**What to work on**
Wherever a line of the data contains "doubtful", copy that line.

Stored data:
※ ※ ※
DFT results

At the r²SCAN+U level, As2BaCrO8 (No. 12) shows a vibrational Helmholtz free energy at 50 K of 73 meV per atom, a vibrational Helmholtz free energy at 100 K of 71 meV per atom, a vibrational Helmholtz free energy at 200 K of 61 meV per atom, a vibrational Helmholtz free energy at 298 K of 44 meV per atom, a vibrational Helmholtz free energy at 600 K of -44 meV per atom and a vibrational Helmholtz free energy at 1000 K of -214 meV per atom.
At the r2SCAN level, Cs3F9Rh2 (No. 194) shows a vibrational Helmholtz free energy at 50 K of 42 meV per atom, a vibrational Helmholtz free energy at 100 K of 37 meV per atom, a vibrational Helmholtz free energy at 200 K of 18 meV per atom, a vibrational Helmholtz free energy at 298 K of -12 meV per atom, a vibrational Helmholtz free energy at 600 K of -141 meV per atom and a vibrational Helmholtz free energy at 1000 K of -371 meV per atom.
At the r²SCAN+rVV10 level, Cs2Pt3S4 (No. 69) shows a vibrational Helmholtz free energy at 50 K of 31 meV per atom, a vibrational Helmholtz free energy at 100 K of 25 meV per atom, a vibrational Helmholtz free energy at 200 K of 2 meV per atom, a vibrational Helmholtz free energy at 298 K of -32 meV per atom, a vibrational Helmholtz free energy at 600 K of -178 meV per atom and a vibrational Helmholtz free energy at 1000 K of -431 meV per atom.
At the r2SCAN level, Cu2GaLaO7Sr2 (No. 46) shows a vibrational Helmholtz free energy at 50 K of 53 meV per atom, a vibrational Helmholtz free energy at 100 K of 51 meV per atom, a vibrational Helmholtz free energy at 200 K of 39 meV per atom, a vibrational Helmholtz free energy at 298 K of 18 meV per atom, a vibrational Helmholtz free energy at 600 K of -83 meV per atom and a vibrational Helmholtz free energy at 1000 K of -275 meV per atom.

tetragonal As2 Ba1 Ir1 Ru1 [I-4m2, #119] by DFT-HSE06 -> mean density of states in a window of roughly ±0.2 eV centred on E_F 0.343 states/eV per atom
Y3FeAl3Sn2 [P-62m], neutral Y-on-Al antisite, 27-atom cell by DFT-r2SCAN -> average outward relaxation of the first-neighbor shell around the defect 0.084 Å, maximum host-atom displacement Δr_max 0.115 Å
stannite Cu2CdSnSe4, tin-site tantalum, substituted fraction x = 1/4 by DFT (LDA) (remark: doubtful) -> total spin moment m_s of the cell 0.251 Bohr magnetons, maximum site-projected spin moment 0.102 Bohr magnetons
tetragonal SrTiO3 [I4/mcm], Pb substituting for Ti, 1 in 8 by optB86b-vdW (remark: doubtful: it includes the strain energy of another functional's geometry) -> ΔE_sub 8.2 eV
※ ※ ※
**Problem solution**
stannite Cu2CdSnSe4, tin-site tantalum, substituted fraction x = 1/4 by DFT (LDA) (remark: doubtful) -> total spin moment m_s of the cell 0.251 Bohr magnetons, maximum site-projected spin moment 0.102 Bohr magnetons
tetragonal SrTiO3 [I4/mcm], Pb substituting for Ti, 1 in 8 by optB86b-vdW (remark: doubtful: it includes the strain energy of another functional's geometry) -> ΔE_sub 8.2 eV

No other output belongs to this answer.